• What this task involves
Only the line with "Calculations on SnSi5Ge4" and the lines after it, through the end of the material, belong in the answer; repeat them exactly.
****************
With PET-OMat-S (machine-learned potential), we obtain for Ti₆AgSn (space group P6̄m2) a polycrystalline shear modulus in the Voigt-Reuss-Hill approximation of 48.53 GPa, a polycrystalline Young's modulus (Hill) of 127.3 GPa, an elastic tensor component C11 of 179.5 GPa, an elastic tensor component C12 of 87.31 GPa, an elastic tensor component C13 of 71.14 GPa and an elastic tensor component C33 of 196.8 GPa.

Calculations on SrLi₂SiSSe₃ (space group Cm) with MACE-MPA-0 (machine-learned potential) yield a polycrystalline shear modulus in the Voigt-Reuss-Hill approximation of 21.41 GPa, a polycrystalline Young's modulus (Hill) of 54.83 GPa, a Poisson's ratio ν_H in the Hill approximation of 0.281, a v_L (polycrystal) of 4.421 km/s, a transverse sound velocity v_t of the polycrystalline aggregate of 2.441 km/s and a Debye temperature from elastic constants of 284.6 K.

Calculations on KAg₂Cl₃ (space group Immm) with SevenNet-l3i5 (machine-learned potential) yield a polycrystalline shear modulus in the Voigt-Reuss-Hill approximation of 6.55 GPa, a polycrystalline Young's modulus (Hill) of 18.02 GPa, a Poisson's ratio ν_H in the Hill approximation of 0.375, a v_L (polycrystal) of 2.960 km/s, a transverse sound velocity v_t of the polycrystalline aggregate of 1.325 km/s and a Debye temperature from elastic constants of 148.7 K.

With PET-MAD-S 1.6 (machine-learned potential), we obtain for MgCd3Se2Te2 (space group Amm2) a polycrystalline shear modulus in the Voigt-Reuss-Hill approximation of 13.95 GPa, a polycrystalline Young's modulus (Hill) of 37.64 GPa, a Poisson's ratio ν_H in the Hill approximation of 0.349, a v_L (polycrystal) of 3.429 km/s, a transverse sound velocity v_t of the polycrystalline aggregate of 1.651 km/s and a Debye temperature from elastic constants of 175.1 K.

With PBEsol, we obtain for Cu₂TlAlOSe₃ (space group P1) a polycrystalline shear modulus in the Voigt-Reuss-Hill approximation of 19.05 GPa, a polycrystalline Young's modulus (Hill) of 52.31 GPa, a Poisson's ratio ν_H in the Hill approximation of 0.373, a v_L (polycrystal) of 3.845 km/s, a transverse sound velocity v_t of the polycrystalline aggregate of 1.732 km/s and a Debye temperature from elastic constants of 214.3 K.

Calculations on MgAs₂O₆ (space group P3̄1m) with PBEsol yield a polycrystalline shear modulus in the Voigt-Reuss-Hill approximation of 82.12 GPa, a polycrystalline Young's modulus (Hill) of 206.4 GPa, an elastic tensor component C11 of 351.8 GPa, an elastic tensor component C12 of 135.5 GPa and an elastic tensor component C13 of 53.26 GPa.

Calculations on LiCd₂GaS₄ (space group I4̄2m) with PET-OMat-S (machine-learned potential) yield a polycrystalline shear modulus in the Voigt-Reuss-Hill approximation of 19.75 GPa, a polycrystalline Young's modulus (Hill) of 51.92 GPa, an elastic tensor component C11 of 63.42 GPa, an elastic tensor component C12 of 35.78 GPa, an elastic tensor component C13 of 39.41 GPa and an elastic tensor component C33 of 63.22 GPa.

With PET-OMAD-S (machine-learned potential), we obtain for MoAl₇ (space group P2/m) a polycrystalline shear modulus in the Voigt-Reuss-Hill approximation of 48.06 GPa, a polycrystalline Young's modulus (Hill) of 125.0 GPa, a Poisson's ratio ν_H in the Hill approximation of 0.300, a v_L (polycrystal) of 6.669 km/s, a transverse sound velocity v_t of the polycrystalline aggregate of 3.562 km/s and a Debye temperature from elastic constants of 474.0 K.

Calculations on Ge4Sn2S4TeSe (space group Cm) with PBEsol yield a polycrystalline shear modulus in the Voigt-Reuss-Hill approximation of 27.36 GPa, a polycrystalline Young's modulus (Hill) of 68.63 GPa, a maximum zone-centre phonon frequency ω_max of the modelled cell of 246.4 cm-1, a formation energy referenced to the P3m1 phases of Ge₂SnS₂Se and Ge₂SnS₂Te of 3.454 meV per atom, a Poisson's ratio ν_H in the Hill approximation of 0.254 and a v_L (polycrystal) of 3.945 km/s.

Calculations on Ta₄Nb₃W (space group P4/mmm) with PET-OMat-S (machine-learned potential) yield a polycrystalline shear modulus in the Voigt-Reuss-Hill approximation of 26.62 GPa, a polycrystalline Young's modulus (Hill) of 76.30 GPa, an elastic tensor component C11 of 249.2 GPa, an elastic tensor component C12 of 164.3 GPa, an elastic tensor component C13 of 158.1 GPa and an elastic tensor component C33 of 246.8 GPa.

Calculations on HgGaBr (space group P3m1) with rev-vdW-DF2 yield a polycrystalline shear modulus in the Voigt-Reuss-Hill approximation of 6.28 GPa, a polycrystalline Young's modulus (Hill) of 16.67 GPa, an elastic tensor component C11 of 28.17 GPa, an elastic tensor component C12 of 12.19 GPa and an elastic tensor component C13 of 13.15 GPa.

Calculations on Mg₃PdZn₂ (space group P4/mmm) with PET-MAD-S 1.6 (machine-learned potential) yield a polycrystalline shear modulus in the Voigt-Reuss-Hill approximation of 30.58 GPa, a polycrystalline Young's modulus (Hill) of 78.76 GPa, an elastic tensor component C11 of 77.29 GPa, an elastic tensor component C12 of 59.03 GPa, an elastic tensor component C13 of 51.82 GPa and an elastic tensor component C33 of 77.49 GPa.

With PET-OMAD-S (machine-learned potential), we obtain for RbAg3Mg4Sb4 (space group I4mm) a polycrystalline shear modulus in the Voigt-Reuss-Hill approximation of 11.18 GPa, a polycrystalline Young's modulus (Hill) of 28.01 GPa, a maximum zone-centre phonon frequency ω_max of the modelled cell of 317.1 cm-1, a Poisson's ratio ν_H in the Hill approximation of 0.253, a v_L (polycrystal) of 2.725 km/s and a transverse sound velocity v_t of the polycrystalline aggregate of 1.567 km/s.

With LDA, we obtain for BaSr₂As₂ (space group P3̄m1) a polycrystalline shear modulus in the Voigt-Reuss-Hill approximation of 12.59 GPa, a polycrystalline Young's modulus (Hill) of 32.77 GPa, an elastic tensor component C11 of 66.06 GPa, an elastic tensor component C12 of 31.96 GPa, an elastic tensor component C13 of 30.60 GPa and an elastic tensor component C33 of 22.85 GPa.

Calculations on SnSi5Ge4 (space group Imm2) with PET-OMAD-S (machine-learned potential) yield a polycrystalline shear modulus in the Voigt-Reuss-Hill approximation of 42.59 GPa, a polycrystalline Young's modulus (Hill) of 106.7 GPa, a maximum zone-centre phonon frequency ω_max of the modelled cell of 395.5 cm-1, a formation energy referenced to the Imm2 phases of SnGe₉ and SnSi₉ of 16.68 meV per atom, a Poisson's ratio ν_H in the Hill approximation of 0.252 and an empirically predicted hardness H_V of 6.431 GPa.

With MACE-MPA-0 (machine-learned potential), we obtain for Gd₃HfO (space group P4̄m2) a polycrystalline shear modulus in the Voigt-Reuss-Hill approximation of 42.00 GPa, a polycrystalline Young's modulus (Hill) of 108.7 GPa, a maximum zone-centre phonon frequency ω_max of the modelled cell of 354.5 cm-1, a Poisson's ratio ν_H in the Hill approximation of 0.294, a v_L (polycrystal) of 3.883 km/s and a transverse sound velocity v_t of the polycrystalline aggregate of 2.096 km/s.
****************
• Written answer
Calculations on SnSi5Ge4 (space group Imm2) with PET-OMAD-S (machine-learned potential) yield a polycrystalline shear modulus in the Voigt-Reuss-Hill approximation of 42.59 GPa, a polycrystalline Young's modulus (Hill) of 106.7 GPa, a maximum zone-centre phonon frequency ω_max of the modelled cell of 395.5 cm-1, a formation energy referenced to the Imm2 phases of SnGe₉ and SnSi₉ of 16.68 meV per atom, a Poisson's ratio ν_H in the Hill approximation of 0.252 and an empirically predicted hardness H_V of 6.431 GPa.

With MACE-MPA-0 (machine-learned potential), we obtain for Gd₃HfO (space group P4̄m2) a polycrystalline shear modulus in the Voigt-Reuss-Hill approximation of 42.00 GPa, a polycrystalline Young's modulus (Hill) of 108.7 GPa, a maximum zone-centre phonon frequency ω_max of the modelled cell of 354.5 cm-1, a Poisson's ratio ν_H in the Hill approximation of 0.294, a v_L (polycrystal) of 3.883 km/s and a transverse sound velocity v_t of the polycrystalline aggregate of 2.096 km/s.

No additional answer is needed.